■ WORK TASK
Filter the entries below, keeping only lines with "calculated".

■ GIVEN INFORMATION
[Start of Attachment]
HSE03 run on SrCuZnGe2 in P4/nmm, (100) surface, 6.4 Å film (remark: doubtful: it includes the strain energy of another functional's geometry) finished: E_surf = 0.81 J/m²
r2SCAN run on intermetallic In2Ag12AlGa in I4/mmm finished: reflectance at 589 nm = 84.13 %, real refractive index (589 nm) = 0.861, k (193 nm) = 1.460
LDA run on D022 VAl3 in I4/mmm, Pb substituting for Al (site 1 of 2), 1 in 27 finished: electronic density of states near the Fermi level (within about 0.4 eV) = 0.380 states/eV per atom
PBEsol run on Al3N2P in Cm, Va_P^{0} defect (site 1 of 2), 36-site supercell finished: net spin magnetic moment per cell = 1 μB, maximum atom-resolved spin moment = 0.065 μB
GAM run on enargite-type copper selenophosphate, Hg_Cu defect (site 1 of 2), doped with 8.33% mercury finished: calculated occupied-unoccupied gap = 0.000 eV
MACE-MPA-0 (machine-learned potential) run on In3PAs2 in P-3m1 finished: ΔHf = -0.03 eV/atom
r2SCAN+D3(BJ) run on zincite (zinc monoxide) finished: calculated width of the largest electronic gap close to EF = 1.252 eV, calculated occupied-unoccupied gap = 1.252 eV [observed: band gap 3.35 eV (wurtzite, 300 K, direct)]
MACE-MPA-0 (machine-learned potential) run on CuHg2InSe4 in Cm finished: wavenumber of the lowest-lying optical phonon at the Brillouin zone centre (negative if imaginary) = 19.65 cm-1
[End of Attachment]
■ ANSWER SECTION
GAM run on enargite-type copper selenophosphate, Hg_Cu defect (site 1 of 2), doped with 8.33% mercury finished: calculated occupied-unoccupied gap = 0.000 eV
r2SCAN+D3(BJ) run on zincite (zinc monoxide) finished: calculated width of the largest electronic gap close to EF = 1.252 eV, calculated occupied-unoccupied gap = 1.252 eV [observed: band gap 3.35 eV (wurtzite, 300 K, direct)]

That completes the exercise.